EXERCISE AIM
Give back exactly the lines of the material below that start at the line containing "C 3.272 7.439 15.88" and end at the line containing "H 9.88 5.902 17.975", and no others.
*** EXTRACTED RECORDS ***
Relaxed structures from a DFT study of an adlayer of N(CH3)2 on Sc/Si-terminated ScSi(010) (axes c < a < b)

They can include metastable forms and reference structures, such as a clean host or a free molecule. Learned potentials proposed many of the starting structures, and made any amorphous part.

A slab (C14H42N7Sc32Si32), relaxed in rev-vdW-DF2 with the first 32 atoms held:
127
Lattice="10.8048 0 0 -0.896 10.7675 0 0 0 25" pbc="T T F"
Sc 0.619 0.673 6
Sc 6.022 0.673 6
Sc 3.096 3.365 6
Sc 8.499 3.365 6
Sc 0.171 6.057 6
Sc 5.574 6.057 6
Sc 2.648 8.749 6
Sc 8.051 8.749 6
Si 3.321 0.673 6.562
Si 8.723 0.673 6.562
Si 0.395 3.365 6.562
Si 5.798 3.365 6.562
Si 2.873 6.057 6.562
Si 8.275 6.057 6.562
Si -0.053 8.749 6.562
Si 5.35 8.749 6.562
Si 4.559 2.019 8.182
Si 9.961 2.019 8.182
Si 1.634 4.711 8.182
Si 7.036 4.711 8.182
Si 4.111 7.403 8.182
Si 9.514 7.403 8.182
Si 1.186 10.095 8.182
Si 6.588 10.095 8.182
Sc 1.858 2.019 8.744
Sc 7.26 2.019 8.744
Sc 4.335 4.711 8.744
Sc 9.738 4.711 8.744
Sc 1.41 7.403 8.744
Sc 6.812 7.403 8.744
Sc 3.887 10.095 8.744
Sc 9.289 10.095 8.744
Sc 9.986 2.011 10.935
Sc 1.649 4.712 10.942
Sc 6.558 10.092 10.938
Sc 4.596 2.038 10.968
Sc 7.055 4.721 10.977
Sc 4.09 7.428 10.953
Sc 9.487 7.386 10.963
Sc 1.177 10.092 10.963
Si 1.895 2.011 11.495
Si 7.286 2.017 11.492
Si 4.359 4.739 11.469
Si 9.754 4.697 11.465
Si 1.394 7.41 11.505
Si 6.787 7.41 11.474
Si 3.872 10.112 11.529
Si 9.268 10.084 11.498
Si 0.662 0.637 13.036
Si 3.143 3.395 13.026
Si 8.548 3.361 13.049
Si 0.164 6.016 13.049
Si 6.055 0.679 13.072
Si 5.552 6.088 13.055
Si 2.566 8.807 13.109
Si 7.948 8.755 13.066
Sc 0.446 3.314 13.698
Sc 8.767 0.678 13.824
Sc 2.865 6.082 13.829
Sc -0.231 8.642 13.839
Sc 5.922 3.442 14.047
Sc 5.207 8.742 13.968
Sc 8.313 6.074 14.072
Sc 3.462 0.983 14.268
H 1.136 9.388 15.282
H 9.945 3.056 15.397
H 1.875 3.379 15.426
H 0.486 1.78 15.504
N 4.982 2.159 15.55
H 0.483 4.602 15.465
N 7.21 4.794 15.509
N 9.584 7.532 15.531
H 4.512 4.243 15.62
H 6.795 6.896 15.594
H -0.391 10.363 15.632
N 9.286 1.088 15.799
N 2.423 5.403 15.76
H 8.059 8.954 15.83
H 5.984 0.336 15.919
C 10.298 2.109 15.899
C 1.492 4.331 15.896
H 0.569 6.452 15.866
H 2.572 8.291 15.883
N 2.393 0.539 16.028
N 4.668 8.636 15.979
C 0.653 10.136 15.959
H 8.074 2.955 16.058
C 6.638 5.952 16.177
C 4.562 3.341 16.279
H 5.543 5.917 16.285
C -0.287 6.841 16.424
C 8.78 8.367 16.414
C 5.637 1.225 16.466
C 7.857 3.937 16.501
C 3.316 8.807 16.504
H 3.043 9.871 16.561
H 3.538 3.282 16.664
H 10.475 2.433 16.942
H 1.268 4.068 16.948
H 8.797 4.369 16.9
H 3.792 6.473 16.943
H 6.585 8.718 16.876
H 0.591 9.618 16.934
H 6.503 1.689 16.964
H 10.033 6.021 16.997
H 9.402 9.075 16.987
C 8.893 0.652 17.125
H 5.228 3.571 17.128
C 2.908 5.838 17.06
C 5.532 8.716 17.142
H 7.203 10.67 17.077
H 7.089 6.116 17.17
H 0.118 7.534 17.19
H 8.249 7.767 17.175
H 4.953 0.885 17.264
C 2.371 1.003 17.405
H 7.206 3.768 17.38
H 2.948 1.92 17.548
H 3.228 8.396 17.526
H 2.147 6.419 17.619
H 9.742 0.21 17.689
H 8.517 1.494 17.745
H 3.19 4.986 17.707
H 5.33 9.635 17.733
H 1.339 1.202 17.762
H 5.362 7.868 17.843
H 2.792 0.241 18.099

A slab (C16H48N8Sc32Si32), relaxed in rev-vdW-DF2 with the first 32 atoms held:
136
Lattice="10.8048 0 0 -0.896 10.7675 0 0 0 25" pbc="T T F"
Sc 0.619 0.673 6
Sc 6.022 0.673 6
Sc 3.096 3.365 6
Sc 8.499 3.365 6
Sc 0.171 6.057 6
Sc 5.574 6.057 6
Sc 2.648 8.749 6
Sc 8.051 8.749 6
Si 3.321 0.673 6.562
Si 8.723 0.673 6.562
Si 0.395 3.365 6.562
Si 5.798 3.365 6.562
Si 2.873 6.057 6.562
Si 8.275 6.057 6.562
Si -0.053 8.749 6.562
Si 5.35 8.749 6.562
Si 4.559 2.019 8.182
Si 9.961 2.019 8.182
Si 1.634 4.711 8.182
Si 7.036 4.711 8.182
Si 4.111 7.403 8.182
Si 9.514 7.403 8.182
Si 1.186 10.095 8.182
Si 6.588 10.095 8.182
Sc 1.858 2.019 8.744
Sc 7.26 2.019 8.744
Sc 4.335 4.711 8.744
Sc 9.738 4.711 8.744
Sc 1.41 7.403 8.744
Sc 6.812 7.403 8.744
Sc 3.887 10.095 8.744
Sc 9.289 10.095 8.744
Sc 1.65 4.714 10.949
Sc 4.127 7.36 10.924
Sc 1.169 10.102 10.92
Sc 4.556 2.019 10.98
Sc 9.945 2.02 10.953
Sc 7.031 4.693 10.978
Sc 9.512 7.423 10.96
Sc 6.6 10.092 10.963
Si 3.905 10.087 11.41
Si 1.843 2.043 11.512
Si 4.338 4.694 11.488
Si 9.748 4.717 11.467
Si 1.409 7.383 11.45
Si 9.268 10.104 11.505
Si 7.263 2.01 11.572
Si 6.809 7.393 11.56
Si 2.721 8.697 12.909
Si 5.961 0.581 13.049
Si 0.543 0.741 13.044
Si 0.181 6.052 13.034
Si 3.092 3.398 13.085
Si 8.594 3.402 13.064
Si 5.546 5.983 13.105
Si 8.049 8.776 13.114
Sc 3.201 0.531 13.705
Sc 0.162 8.847 13.762
Sc 8.31 6.108 13.868
Sc 5.346 8.672 13.924
Sc 0.5 3.365 14.086
Sc 2.733 6.231 14.061
Sc 8.648 0.671 14.275
Sc 5.811 3.216 14.268
N 1.378 9.955 15.219
H 4.108 1.618 15.326
H 0.089 7.379 15.322
H 9.515 8.651 15.281
H 3.497 10.468 15.271
N 7.232 1.976 15.391
H 10.301 4.843 15.371
H 7.156 4.116 15.737
H 3.55 4.984 15.686
H 6.868 6.765 15.739
H 3.094 8.819 15.711
H 6.603 0.022 15.804
H 2.843 2.789 15.845
H 8.746 3.387 15.807
H 5.262 6.044 15.78
N 8.951 6.683 15.803
C 9.926 7.728 15.784
C 2.698 9.837 15.784
N 5.326 8.198 15.941
H -0.535 10.563 15.852
H 1.566 1.054 15.986
N 2.279 6.697 16.003
C 3.836 2.383 16.099
C 7.706 3.172 16.056
N 4.879 3.373 16.136
C 0.52 10.736 16.098
N 9.176 0.014 16.16
N 0.775 3.307 16.155
C 5.866 6.86 16.187
C 6.622 1.006 16.299
C -0.055 4.471 16.322
H 7.594 8.805 16.395
H 10.002 1.917 16.509
C 3.034 5.572 16.486
H 5.596 1.246 16.584
H 0.488 5.342 16.712
H -0.613 8.071 16.791
H 2.719 10.188 16.827
H 3.764 1.798 17.038
H 9.907 4.264 17.004
H 2.412 4.837 17.01
H 1.329 8.339 16.956
C 7.988 9.64 16.983
C 9.637 1.043 17.058
H 7.582 3.134 17.146
H 7.194 0.89 17.227
H 3.833 5.888 17.177
C 8.631 6.348 17.188
C 1.758 7.362 17.181
C 4.964 8.749 17.238
H 4.73 9.816 17.204
H 0.688 10.469 17.16
H 8.019 5.439 17.254
H 5.983 6.683 17.269
C 1.117 2.901 17.516
C 5.162 3.718 17.518
H 8.89 9.317 17.547
H 1.657 1.954 17.575
H 5.85 4.57 17.59
H 10.471 0.672 17.685
H 0.979 6.76 17.696
H 8.067 7.153 17.694
H 4.096 8.236 17.679
H 8.86 1.363 17.787
H 9.54 6.18 17.791
H 7.251 9.902 17.768
H 2.547 7.499 17.944
H 1.734 3.661 18.035
H 5.787 8.623 17.965
H 0.203 2.809 18.133
H 5.617 2.869 18.076
H 4.248 3.987 18.078

A slab (C16H48N8Sc32Si32), relaxed in rev-vdW-DF2 with the first 32 atoms held:
136
Lattice="10.8048 0 0 -0.896 10.7675 0 0 0 25" pbc="T T F"
Sc 0.619 0.673 6
Sc 6.022 0.673 6
Sc 3.096 3.365 6
Sc 8.499 3.365 6
Sc 0.171 6.057 6
Sc 5.574 6.057 6
Sc 2.648 8.749 6
Sc 8.051 8.749 6
Si 3.321 0.673 6.562
Si 8.723 0.673 6.562
Si 0.395 3.365 6.562
Si 5.798 3.365 6.562
Si 2.873 6.057 6.562
Si 8.275 6.057 6.562
Si -0.053 8.749 6.562
Si 5.35 8.749 6.562
Si 4.559 2.019 8.182
Si 9.961 2.019 8.182
Si 1.634 4.711 8.182
Si 7.036 4.711 8.182
Si 4.111 7.403 8.182
Si 9.514 7.403 8.182
Si 1.186 10.095 8.182
Si 6.588 10.095 8.182
Sc 1.858 2.019 8.744
Sc 7.26 2.019 8.744
Sc 4.335 4.711 8.744
Sc 9.738 4.711 8.744
Sc 1.41 7.403 8.744
Sc 6.812 7.403 8.744
Sc 3.887 10.095 8.744
Sc 9.289 10.095 8.744
Sc 4.598 2 10.928
Sc 1.614 4.706 10.947
Sc 1.2 10.101 10.944
Sc 9.99 2.055 10.988
Sc 7.035 4.72 10.959
Sc 4.092 7.39 10.954
Sc 9.481 7.424 10.972
Sc 6.617 10.101 10.957
Si 4.33 4.696 11.411
Si 1.884 2.016 11.486
Si 7.301 2.023 11.527
Si 9.718 4.735 11.475
Si 1.378 7.401 11.476
Si 3.931 10.086 11.51
Si 9.319 10.122 11.454
Si 6.791 7.415 11.563
Si 3.168 3.341 13.006
Si 5.449 5.977 13.035
Si 0.083 6.102 13.048
Si 2.619 8.732 13
Si 8.057 8.922 13.04
Si 6.162 0.603 13.105
Si 0.611 0.692 13.073
Si 8.53 3.419 13.092
Sc 3.413 0.695 13.652
Sc 5.857 3.321 13.811
Sc 2.689 5.97 13.814
Sc 0.593 3.464 14.001
Sc 0.04 8.792 13.988
Sc 5.219 8.629 14.079
Sc 8.096 6.241 14.158
Sc 9.076 1.018 14.746
H 9.196 7.909 14.907
H 2.006 0.537 15.145
N 6.494 7.343 15.301
H 3.859 6.607 15.396
H 2.26 7.535 15.39
H 2.616 10.205 15.406
H 5.045 0.794 15.49
H 3.687 2.025 15.48
N 1.879 4.729 15.515
N 10.337 2.538 15.628
H 6.332 9.491 15.602
H 3.892 4.084 15.688
H 5.525 5.521 15.707
H -0.079 7.271 15.712
N 5.651 2.795 15.831
C 9.623 7.4 15.833
N 4.028 8.641 15.846
C 1.614 10.535 15.796
C 4.676 1.742 15.944
C 3.272 7.439 15.88
H 7.894 8.865 15.855
H 8.21 2.624 15.952
H 9.036 4.154 16.021
H -0.08 5.339 16.011
C 6.861 8.564 15.981
N 0.735 9.42 15.958
N 8.926 6.189 16.083
H 1.551 2.324 16.192
C 5.996 6.356 16.248
C 9.172 3.1 16.284
C 3.023 4.317 16.316
C 0.551 2.013 16.532
C 0.895 5.183 16.484
H 0.554 0.92 16.574
H 9.443 8.152 16.607
H 2.708 0.3 16.743
N 8.777 0.315 16.701
H 6.86 1.143 16.914
H 6.798 5.943 16.857
H 5.256 6.78 16.944
H 3.096 7.06 16.901
H 4.417 1.509 16.994
H 2.807 3.44 16.958
H 3.317 5.113 17.027
H 1.204 6.115 16.998
H 9.676 10.054 17.016
C 5.929 3.396 17.126
H 6.913 3.878 17.125
H 6.619 8.544 17.053
C 4.175 9.261 17.146
H 4.856 10.109 17.077
H 0.761 4.437 17.292
C 0.83 8.966 17.347
H 9.216 2.968 17.375
H 5.192 4.166 17.422
C 7.673 0.741 17.526
C 8.871 5.99 17.525
H 0.422 2.388 17.561
H 1.727 8.362 17.553
H 3.232 9.645 17.57
C 8.811 10.413 17.577
H -0.019 8.355 17.67
H 8.323 5.081 17.799
H 5.933 2.646 17.936
H 4.59 8.567 17.91
H 9.88 5.902 17.975
H 8.378 6.846 18.034
H 0.872 9.831 18.041
H 8.338 9.545 18.093
H 6.384 10.669 18.14
H 7.97 1.521 18.265
H 10.072 0.309 18.395

A slab (C16H48N8Sc32Si32), relaxed in rev-vdW-DF2 with the first 32 atoms held:
136
Lattice="10.8048 0 0 -0.896 10.7675 0 0 0 25" pbc="T T F"
Sc 0.619 0.673 6
Sc 6.022 0.673 6
Sc 3.096 3.365 6
Sc 8.499 3.365 6
Sc 0.171 6.057 6
Sc 5.574 6.057 6
Sc 2.648 8.749 6
Sc 8.051 8.749 6
Si 3.321 0.673 6.562
Si 8.723 0.673 6.562
Si 0.395 3.365 6.562
Si 5.798 3.365 6.562
Si 2.873 6.057 6.562
Si 8.275 6.057 6.562
Si -0.053 8.749 6.562
Si 5.35 8.749 6.562
Si 4.559 2.019 8.182
Si 9.961 2.019 8.182
Si 1.634 4.711 8.182
Si 7.036 4.711 8.182
Si 4.111 7.403 8.182
Si 9.514 7.403 8.182
Si 1.186 10.095 8.182
Si 6.588 10.095 8.182
Sc 1.858 2.019 8.744
Sc 7.26 2.019 8.744
Sc 4.335 4.711 8.744
Sc 9.738 4.711 8.744
Sc 1.41 7.403 8.744
Sc 6.812 7.403 8.744
Sc 3.887 10.095 8.744
Sc 9.289 10.095 8.744
Sc 4.568 2.023 10.937
Sc 7.045 4.715 10.937
Sc 9.522 7.407 10.936
Sc 1.195 10.099 10.936
Sc 9.955 2.037 10.976
Sc 1.628 4.729 10.976
Sc 4.105 7.421 10.976
Sc 6.582 10.113 10.976
Si 1.871 2.023 11.47
Si 7.253 2.042 11.513
Si 4.349 4.715 11.469
Si 9.73 4.734 11.512
Si 1.403 7.426 11.513
Si 6.826 7.407 11.47
Si 3.88 10.118 11.512
Si 9.303 10.099 11.469
Si 0.663 0.631 13.001
Si 3.14 3.324 13.001
Si 5.617 6.015 13.001
Si 8.095 8.707 13
Si 5.965 0.736 13.08
Si 8.442 3.429 13.08
Si 0.115 6.12 13.08
Si 2.592 8.813 13.08
Sc 8.749 0.705 13.916
Sc 0.422 3.395 13.915
Sc 2.898 6.089 13.916
Sc 5.377 8.779 13.916
Sc 3.329 0.755 14.099
Sc 5.808 3.443 14.099
Sc 8.283 6.138 14.098
Sc -0.043 8.827 14.099
N 10.086 2.087 15.303
N 1.765 4.779 15.305
N 4.236 7.472 15.303
N 6.719 10.161 15.304
H 1.424 2.238 15.387
H 3.908 4.934 15.38
H 6.378 7.62 15.387
H 8.861 10.318 15.381
H 6.458 1.778 15.613
H 8.933 4.48 15.61
H 0.606 7.161 15.613
H 3.079 9.865 15.61
H 0.827 0.667 15.758
H 3.315 3.365 15.762
H 5.779 6.05 15.758
H 8.27 8.748 15.763
C 0.546 1.72 15.873
H 8.209 2.675 15.926
C 3.032 4.418 15.872
H -0.115 5.351 15.933
C 5.499 7.104 15.873
H 2.359 8.06 15.926
C 7.986 9.801 15.872
H 4.839 10.736 15.931
N 3.271 1.012 16.176
N 5.754 3.692 16.177
N 8.225 6.394 16.175
N -0.098 9.076 16.177
C 9.105 2.229 16.354
C 0.785 4.912 16.359
C 3.254 7.613 16.355
C 5.738 10.294 16.358
C 6.086 2.33 16.503
C 8.562 5.034 16.502
C 0.235 7.714 16.503
C 2.71 10.418 16.502
H 8.832 1.266 16.822
H 0.519 3.946 16.825
H 2.98 6.65 16.821
H 5.471 9.329 16.823
H 5.219 1.766 16.866
H 0.602 2.009 16.932
H 7.699 4.467 16.869
H 3.091 4.714 16.93
H 10.174 7.151 16.868
H 5.556 7.392 16.933
H 1.847 9.853 16.87
H 8.044 10.097 16.93
H 6.98 0.17 17.191
H 9.453 2.872 17.187
H 1.13 5.555 17.192
H 3.601 8.256 17.188
H 6.878 2.269 17.277
H 9.357 4.976 17.272
H 1.028 7.654 17.276
H 3.507 10.359 17.272
H 2.624 2.649 17.406
H 5.116 5.331 17.409
H 7.576 8.031 17.404
H -0.734 10.716 17.408
C 2.955 1.61 17.466
C 5.44 4.291 17.468
C 7.908 6.992 17.465
C -0.412 9.675 17.468
H 2.17 1.034 17.991
H 4.651 3.719 17.991
H 7.124 6.415 17.99
H 9.603 9.104 17.99
H 3.836 1.579 18.144
H 6.32 4.253 18.147
H 8.789 6.963 18.143
H 0.468 9.637 18.147

A slab (C16H48N8Sc32Si32), relaxed in rev-vdW-DF2 with the first 32 atoms held:
136
Lattice="10.8048 0 0 -0.896 10.7675 0 0 0 25" pbc="T T F"
Sc 0.619 0.673 6
Sc 6.022 0.673 6
Sc 3.096 3.365 6
Sc 8.499 3.365 6
Sc 0.171 6.057 6
Sc 5.574 6.057 6
Sc 2.648 8.749 6
Sc 8.051 8.749 6
Si 3.321 0.673 6.562
Si 8.723 0.673 6.562
Si 0.395 3.365 6.562
Si 5.798 3.365 6.562
Si 2.873 6.057 6.562
Si 8.275 6.057 6.562
Si -0.053 8.749 6.562
Si 5.35 8.749 6.562
Si 4.559 2.019 8.182
Si 9.961 2.019 8.182
Si 1.634 4.711 8.182
Si 7.036 4.711 8.182
Si 4.111 7.403 8.182
Si 9.514 7.403 8.182
Si 1.186 10.095 8.182
Si 6.588 10.095 8.182
Sc 1.858 2.019 8.744
Sc 7.26 2.019 8.744
Sc 4.335 4.711 8.744
Sc 9.738 4.711 8.744
Sc 1.41 7.403 8.744
Sc 6.812 7.403 8.744
Sc 3.887 10.095 8.744
Sc 9.289 10.095 8.744
Sc 4.596 1.999 10.931
Sc 1.605 4.703 10.947
Sc 1.2 10.1 10.948
Sc 9.986 2.054 10.99
Sc 7.028 4.72 10.962
Sc 4.089 7.391 10.951
Sc 9.48 7.423 10.976
Sc 6.617 10.104 10.959
Si 4.316 4.691 11.394
Si 1.88 2.015 11.488
Si 7.295 2.025 11.526
Si 9.712 4.734 11.475
Si 1.379 7.399 11.476
Si 3.934 10.085 11.521
Si 9.317 10.12 11.458
Si 6.79 7.423 11.551
Si 3.165 3.345 13.008
Si 5.434 5.979 12.995
Si 0.086 6.095 13.045
Si 2.619 8.722 13.011
Si 6.166 0.611 13.111
Si 0.607 0.69 13.076
Si 8.525 3.413 13.095
Si 8.055 8.924 13.051
Sc 3.412 0.7 13.651
Sc 5.852 3.336 13.831
Sc 2.682 5.963 13.823
Sc 0.583 3.455 14.008
Sc 0.05 8.789 13.994
Sc 8.109 6.199 14.13
Sc 5.221 8.62 14.075
Sc 9.052 0.999 14.742
H 9.232 7.946 14.916
H 2.008 0.532 15.138
N 6.508 7.274 15.213
H 3.895 6.651 15.354
H 2.626 10.207 15.399
H 5.048 0.795 15.452
H 3.676 2.015 15.474
N 1.865 4.724 15.529
H 2.286 7.517 15.52
N 10.319 2.522 15.63
H 3.868 4.052 15.695
H -0.03 7.255 15.672
H 6.389 9.385 15.651
H 6.873 5.237 15.758
H 5.189 5.674 15.751
C 9.678 7.413 15.819
C 1.624 10.536 15.791
C 4.668 1.726 15.932
N 5.633 2.789 15.86
C 3.335 7.445 15.921
N 4.063 8.664 15.857
H 8.199 2.638 15.975
H 9.049 4.16 16.026
H -0.09 5.341 16.04
C 6.176 6.091 15.975
C 6.848 8.427 16.018
H 7.898 8.695 16.006
N 0.752 9.418 15.963
N 8.945 6.226 16.052
H 1.535 2.304 16.193
C 9.168 3.105 16.293
C 3.005 4.298 16.325
C 0.534 1.99 16.53
C 0.887 5.178 16.506
H 0.54 0.896 16.562
H 9.54 8.147 16.616
H 2.716 0.306 16.734
N 8.737 0.294 16.695
H 3.275 7.031 16.944
H 6.854 1.182 16.974
H 4.406 1.457 16.972
H 2.781 3.423 16.97
H 3.309 5.09 17.037
H 1.205 6.106 17.023
H 9.637 10.012 16.968
H 6.264 6.258 17.058
H 6.508 8.333 17.059
C 4.218 9.293 17.148
H 4.931 10.114 17.076
C 5.87 3.366 17.176
H 6.892 3.755 17.262
H 0.754 4.427 17.31
H 9.223 2.986 17.386
H 5.181 4.193 17.428
C 0.863 8.977 17.355
C 8.793 6.019 17.482
C 8.783 10.375 17.547
C 7.676 0.758 17.558
H 0.406 2.357 17.562
H 1.784 8.41 17.564
H 3.286 9.719 17.56
H 8.151 5.159 17.705
H 0.04 8.333 17.682
H 4.595 8.588 17.922
H 5.752 2.615 17.979
H 9.763 5.834 17.986
H 8.346 6.906 17.977
H 0.87 9.847 18.044
H 8.312 9.512 18.071
H 6.386 10.702 18.191
H 8.023 1.533 18.28
H 10.069 0.265 18.359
*** End of EXTRACTED RECORDS ***
ANSWER FOR THIS EXERCISE
C 3.272 7.439 15.88
H 7.894 8.865 15.855
H 8.21 2.624 15.952
H 9.036 4.154 16.021
H -0.08 5.339 16.011
C 6.861 8.564 15.981
N 0.735 9.42 15.958
N 8.926 6.189 16.083
H 1.551 2.324 16.192
C 5.996 6.356 16.248
C 9.172 3.1 16.284
C 3.023 4.317 16.316
C 0.551 2.013 16.532
C 0.895 5.183 16.484
H 0.554 0.92 16.574
H 9.443 8.152 16.607
H 2.708 0.3 16.743
N 8.777 0.315 16.701
H 6.86 1.143 16.914
H 6.798 5.943 16.857
H 5.256 6.78 16.944
H 3.096 7.06 16.901
H 4.417 1.509 16.994
H 2.807 3.44 16.958
H 3.317 5.113 17.027
H 1.204 6.115 16.998
H 9.676 10.054 17.016
C 5.929 3.396 17.126
H 6.913 3.878 17.125
H 6.619 8.544 17.053
C 4.175 9.261 17.146
H 4.856 10.109 17.077
H 0.761 4.437 17.292
C 0.83 8.966 17.347
H 9.216 2.968 17.375
H 5.192 4.166 17.422
C 7.673 0.741 17.526
C 8.871 5.99 17.525
H 0.422 2.388 17.561
H 1.727 8.362 17.553
H 3.232 9.645 17.57
C 8.811 10.413 17.577
H -0.019 8.355 17.67
H 8.323 5.081 17.799
H 5.933 2.646 17.936
H 4.59 8.567 17.91
H 9.88 5.902 17.975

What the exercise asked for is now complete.